→ **Activity**:
Across the material below, how many lines contain the word "site"? Give only the number.

-*-*-

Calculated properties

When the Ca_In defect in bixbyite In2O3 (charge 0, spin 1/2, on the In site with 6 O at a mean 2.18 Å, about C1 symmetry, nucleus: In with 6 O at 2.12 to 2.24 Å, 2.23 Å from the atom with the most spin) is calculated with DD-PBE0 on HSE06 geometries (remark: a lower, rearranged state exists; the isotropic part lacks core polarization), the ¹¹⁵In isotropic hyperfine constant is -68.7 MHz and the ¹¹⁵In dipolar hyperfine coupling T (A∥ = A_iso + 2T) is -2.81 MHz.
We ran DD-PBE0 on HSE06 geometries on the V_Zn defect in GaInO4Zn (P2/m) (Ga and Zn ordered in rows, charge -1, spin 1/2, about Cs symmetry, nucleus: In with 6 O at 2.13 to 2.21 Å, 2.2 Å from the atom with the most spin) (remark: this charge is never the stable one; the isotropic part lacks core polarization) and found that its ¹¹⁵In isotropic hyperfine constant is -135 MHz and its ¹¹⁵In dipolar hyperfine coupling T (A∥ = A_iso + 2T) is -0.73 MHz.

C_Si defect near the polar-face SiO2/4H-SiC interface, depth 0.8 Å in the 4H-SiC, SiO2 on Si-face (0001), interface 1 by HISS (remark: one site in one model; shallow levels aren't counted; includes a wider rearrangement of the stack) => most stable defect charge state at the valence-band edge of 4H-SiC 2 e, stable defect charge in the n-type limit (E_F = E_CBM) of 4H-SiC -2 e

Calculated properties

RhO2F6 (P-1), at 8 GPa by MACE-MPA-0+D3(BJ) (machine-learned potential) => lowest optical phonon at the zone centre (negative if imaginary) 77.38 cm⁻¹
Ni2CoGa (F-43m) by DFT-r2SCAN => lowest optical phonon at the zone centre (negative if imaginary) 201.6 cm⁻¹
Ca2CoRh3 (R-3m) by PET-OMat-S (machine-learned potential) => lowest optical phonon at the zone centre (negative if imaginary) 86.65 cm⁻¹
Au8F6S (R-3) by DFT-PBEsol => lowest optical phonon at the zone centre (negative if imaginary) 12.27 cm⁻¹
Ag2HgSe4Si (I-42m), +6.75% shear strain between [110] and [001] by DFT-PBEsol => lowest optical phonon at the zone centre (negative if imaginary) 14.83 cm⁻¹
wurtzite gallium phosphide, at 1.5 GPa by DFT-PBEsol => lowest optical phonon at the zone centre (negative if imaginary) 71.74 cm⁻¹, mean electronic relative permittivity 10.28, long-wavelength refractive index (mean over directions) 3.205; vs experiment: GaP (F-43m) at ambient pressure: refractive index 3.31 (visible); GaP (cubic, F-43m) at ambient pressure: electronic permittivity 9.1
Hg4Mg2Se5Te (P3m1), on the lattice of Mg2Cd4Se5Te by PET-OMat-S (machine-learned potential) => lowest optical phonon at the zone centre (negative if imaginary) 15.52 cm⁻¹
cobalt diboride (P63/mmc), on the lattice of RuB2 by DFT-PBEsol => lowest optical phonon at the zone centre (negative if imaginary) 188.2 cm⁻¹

-*-*-

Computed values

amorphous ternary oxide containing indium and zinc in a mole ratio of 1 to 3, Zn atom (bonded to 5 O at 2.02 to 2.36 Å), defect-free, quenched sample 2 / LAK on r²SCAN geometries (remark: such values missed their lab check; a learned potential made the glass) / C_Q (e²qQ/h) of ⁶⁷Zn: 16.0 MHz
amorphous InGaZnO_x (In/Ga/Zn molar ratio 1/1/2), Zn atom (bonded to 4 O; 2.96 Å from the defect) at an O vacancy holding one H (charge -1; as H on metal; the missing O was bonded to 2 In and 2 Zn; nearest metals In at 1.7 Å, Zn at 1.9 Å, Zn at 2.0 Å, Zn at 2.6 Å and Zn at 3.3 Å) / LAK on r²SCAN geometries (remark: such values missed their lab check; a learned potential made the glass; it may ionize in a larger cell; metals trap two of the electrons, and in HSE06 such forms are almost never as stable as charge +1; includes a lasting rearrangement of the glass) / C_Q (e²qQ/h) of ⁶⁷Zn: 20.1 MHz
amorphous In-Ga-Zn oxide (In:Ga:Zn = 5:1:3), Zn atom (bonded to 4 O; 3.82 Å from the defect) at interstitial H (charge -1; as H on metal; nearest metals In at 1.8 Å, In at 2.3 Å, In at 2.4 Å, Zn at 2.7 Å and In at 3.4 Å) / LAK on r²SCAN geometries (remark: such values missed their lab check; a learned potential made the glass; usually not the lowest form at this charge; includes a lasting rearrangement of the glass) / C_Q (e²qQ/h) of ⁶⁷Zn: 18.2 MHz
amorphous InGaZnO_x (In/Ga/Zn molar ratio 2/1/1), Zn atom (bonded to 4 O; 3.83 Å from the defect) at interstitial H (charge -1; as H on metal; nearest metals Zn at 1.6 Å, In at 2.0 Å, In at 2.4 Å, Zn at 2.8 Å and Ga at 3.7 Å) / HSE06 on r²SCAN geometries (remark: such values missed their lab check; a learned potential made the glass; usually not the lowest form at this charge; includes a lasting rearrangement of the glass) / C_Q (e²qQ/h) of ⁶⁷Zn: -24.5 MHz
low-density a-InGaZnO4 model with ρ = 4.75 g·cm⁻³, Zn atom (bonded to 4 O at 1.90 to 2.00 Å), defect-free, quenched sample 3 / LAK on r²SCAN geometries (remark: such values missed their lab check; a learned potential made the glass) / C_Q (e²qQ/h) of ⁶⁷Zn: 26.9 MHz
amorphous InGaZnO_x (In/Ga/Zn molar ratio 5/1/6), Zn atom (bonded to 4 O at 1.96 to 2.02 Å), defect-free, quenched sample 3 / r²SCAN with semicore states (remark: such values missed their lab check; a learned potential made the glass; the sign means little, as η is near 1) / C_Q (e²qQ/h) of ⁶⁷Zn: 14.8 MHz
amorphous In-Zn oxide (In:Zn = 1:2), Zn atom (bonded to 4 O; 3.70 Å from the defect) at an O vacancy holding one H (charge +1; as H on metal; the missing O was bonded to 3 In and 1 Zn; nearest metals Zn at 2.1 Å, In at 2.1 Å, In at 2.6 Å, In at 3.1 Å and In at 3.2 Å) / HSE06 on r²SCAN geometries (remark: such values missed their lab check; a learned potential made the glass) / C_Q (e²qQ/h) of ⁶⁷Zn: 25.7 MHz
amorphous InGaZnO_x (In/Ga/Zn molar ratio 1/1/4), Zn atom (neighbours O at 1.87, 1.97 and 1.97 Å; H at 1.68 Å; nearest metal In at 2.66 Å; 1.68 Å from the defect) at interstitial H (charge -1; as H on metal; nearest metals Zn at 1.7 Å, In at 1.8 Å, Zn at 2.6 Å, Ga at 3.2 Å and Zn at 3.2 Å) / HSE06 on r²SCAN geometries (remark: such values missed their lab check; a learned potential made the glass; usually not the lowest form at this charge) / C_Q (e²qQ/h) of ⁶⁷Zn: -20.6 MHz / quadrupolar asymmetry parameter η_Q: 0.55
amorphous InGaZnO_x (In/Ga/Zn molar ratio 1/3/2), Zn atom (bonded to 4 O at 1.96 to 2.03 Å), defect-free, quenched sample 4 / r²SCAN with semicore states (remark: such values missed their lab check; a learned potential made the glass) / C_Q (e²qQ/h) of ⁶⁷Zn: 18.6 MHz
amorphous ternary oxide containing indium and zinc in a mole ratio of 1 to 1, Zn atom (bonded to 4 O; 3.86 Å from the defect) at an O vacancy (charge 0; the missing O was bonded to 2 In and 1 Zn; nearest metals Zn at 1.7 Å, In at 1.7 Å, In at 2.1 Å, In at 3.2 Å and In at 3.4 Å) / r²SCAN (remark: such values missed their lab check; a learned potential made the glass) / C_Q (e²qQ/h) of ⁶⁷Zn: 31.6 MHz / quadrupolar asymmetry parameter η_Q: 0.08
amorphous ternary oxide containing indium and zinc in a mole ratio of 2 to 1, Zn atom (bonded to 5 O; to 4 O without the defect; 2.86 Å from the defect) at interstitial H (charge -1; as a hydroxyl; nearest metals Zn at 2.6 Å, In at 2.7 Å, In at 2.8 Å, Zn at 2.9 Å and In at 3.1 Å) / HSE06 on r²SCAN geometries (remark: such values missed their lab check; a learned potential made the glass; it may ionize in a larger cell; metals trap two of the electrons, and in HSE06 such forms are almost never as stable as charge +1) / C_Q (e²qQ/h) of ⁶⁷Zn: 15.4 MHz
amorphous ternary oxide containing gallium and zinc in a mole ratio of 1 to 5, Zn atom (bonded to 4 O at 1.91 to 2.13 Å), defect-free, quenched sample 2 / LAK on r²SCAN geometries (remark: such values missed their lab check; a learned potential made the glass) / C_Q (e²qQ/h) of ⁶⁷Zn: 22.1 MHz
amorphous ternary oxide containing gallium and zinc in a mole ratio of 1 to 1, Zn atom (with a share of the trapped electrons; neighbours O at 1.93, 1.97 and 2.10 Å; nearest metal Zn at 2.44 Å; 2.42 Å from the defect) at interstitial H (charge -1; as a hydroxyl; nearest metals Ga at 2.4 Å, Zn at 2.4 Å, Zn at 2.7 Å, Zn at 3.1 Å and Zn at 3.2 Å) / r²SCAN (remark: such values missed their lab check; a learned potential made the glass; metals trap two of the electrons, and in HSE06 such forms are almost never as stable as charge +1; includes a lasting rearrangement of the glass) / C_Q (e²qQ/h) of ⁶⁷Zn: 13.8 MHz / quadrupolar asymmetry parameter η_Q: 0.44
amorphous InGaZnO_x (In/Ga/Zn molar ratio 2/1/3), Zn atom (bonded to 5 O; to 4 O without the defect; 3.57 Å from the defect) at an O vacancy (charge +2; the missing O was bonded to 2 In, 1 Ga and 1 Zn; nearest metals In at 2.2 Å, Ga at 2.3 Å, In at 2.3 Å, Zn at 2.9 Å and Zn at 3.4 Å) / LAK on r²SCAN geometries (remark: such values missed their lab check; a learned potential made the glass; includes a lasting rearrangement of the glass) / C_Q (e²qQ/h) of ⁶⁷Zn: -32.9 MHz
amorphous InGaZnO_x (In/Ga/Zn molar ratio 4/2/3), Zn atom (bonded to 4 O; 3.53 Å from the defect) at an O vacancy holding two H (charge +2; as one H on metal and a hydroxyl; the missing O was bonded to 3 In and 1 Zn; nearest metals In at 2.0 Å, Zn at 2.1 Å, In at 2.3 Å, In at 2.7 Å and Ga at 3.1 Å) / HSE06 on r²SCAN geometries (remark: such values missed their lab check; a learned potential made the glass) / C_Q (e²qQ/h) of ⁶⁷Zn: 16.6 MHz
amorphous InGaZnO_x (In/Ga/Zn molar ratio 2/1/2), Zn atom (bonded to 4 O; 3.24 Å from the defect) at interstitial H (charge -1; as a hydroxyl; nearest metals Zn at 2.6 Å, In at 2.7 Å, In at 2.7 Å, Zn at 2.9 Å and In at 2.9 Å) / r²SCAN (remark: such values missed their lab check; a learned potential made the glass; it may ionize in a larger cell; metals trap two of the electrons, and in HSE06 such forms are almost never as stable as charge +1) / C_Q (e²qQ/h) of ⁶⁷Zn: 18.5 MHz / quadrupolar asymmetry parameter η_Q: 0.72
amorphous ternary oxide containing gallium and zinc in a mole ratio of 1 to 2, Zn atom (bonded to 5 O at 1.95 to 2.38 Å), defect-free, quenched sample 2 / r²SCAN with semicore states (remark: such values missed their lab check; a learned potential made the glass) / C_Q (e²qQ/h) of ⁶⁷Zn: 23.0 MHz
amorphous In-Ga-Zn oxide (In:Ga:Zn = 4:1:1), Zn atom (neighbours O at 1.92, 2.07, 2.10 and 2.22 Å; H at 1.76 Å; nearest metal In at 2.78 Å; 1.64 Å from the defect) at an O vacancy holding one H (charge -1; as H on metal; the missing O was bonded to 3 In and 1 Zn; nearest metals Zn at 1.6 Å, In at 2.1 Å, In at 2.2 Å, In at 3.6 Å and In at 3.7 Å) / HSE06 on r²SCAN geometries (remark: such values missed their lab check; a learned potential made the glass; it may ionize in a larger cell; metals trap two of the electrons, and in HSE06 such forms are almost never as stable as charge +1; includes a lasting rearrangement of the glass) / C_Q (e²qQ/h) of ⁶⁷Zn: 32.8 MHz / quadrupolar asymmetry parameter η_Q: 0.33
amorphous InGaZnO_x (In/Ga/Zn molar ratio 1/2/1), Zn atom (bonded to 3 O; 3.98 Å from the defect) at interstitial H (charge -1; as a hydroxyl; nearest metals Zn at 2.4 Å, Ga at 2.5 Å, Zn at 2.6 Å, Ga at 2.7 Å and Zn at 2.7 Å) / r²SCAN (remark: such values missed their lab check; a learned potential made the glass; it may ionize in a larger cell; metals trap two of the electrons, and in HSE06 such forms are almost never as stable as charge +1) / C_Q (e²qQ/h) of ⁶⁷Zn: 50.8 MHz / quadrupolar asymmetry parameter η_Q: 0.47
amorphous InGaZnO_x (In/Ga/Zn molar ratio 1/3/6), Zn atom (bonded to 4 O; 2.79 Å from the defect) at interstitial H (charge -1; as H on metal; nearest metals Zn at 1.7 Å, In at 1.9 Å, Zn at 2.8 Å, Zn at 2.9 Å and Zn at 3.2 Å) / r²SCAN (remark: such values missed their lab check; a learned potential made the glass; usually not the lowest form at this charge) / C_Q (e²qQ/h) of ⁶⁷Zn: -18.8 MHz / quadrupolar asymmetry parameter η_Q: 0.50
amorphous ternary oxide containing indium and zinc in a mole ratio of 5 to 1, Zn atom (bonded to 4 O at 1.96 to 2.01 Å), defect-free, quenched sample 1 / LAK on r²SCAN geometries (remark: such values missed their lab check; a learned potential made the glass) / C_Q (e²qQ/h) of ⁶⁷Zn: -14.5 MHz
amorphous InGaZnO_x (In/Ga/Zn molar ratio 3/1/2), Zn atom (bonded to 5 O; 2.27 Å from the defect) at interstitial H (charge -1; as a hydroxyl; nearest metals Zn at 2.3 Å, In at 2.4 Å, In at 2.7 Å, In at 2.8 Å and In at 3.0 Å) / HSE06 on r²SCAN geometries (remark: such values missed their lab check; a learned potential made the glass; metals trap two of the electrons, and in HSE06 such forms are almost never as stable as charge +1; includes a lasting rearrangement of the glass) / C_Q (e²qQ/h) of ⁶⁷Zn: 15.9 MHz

-*-*-

→ **Problem solution**:
2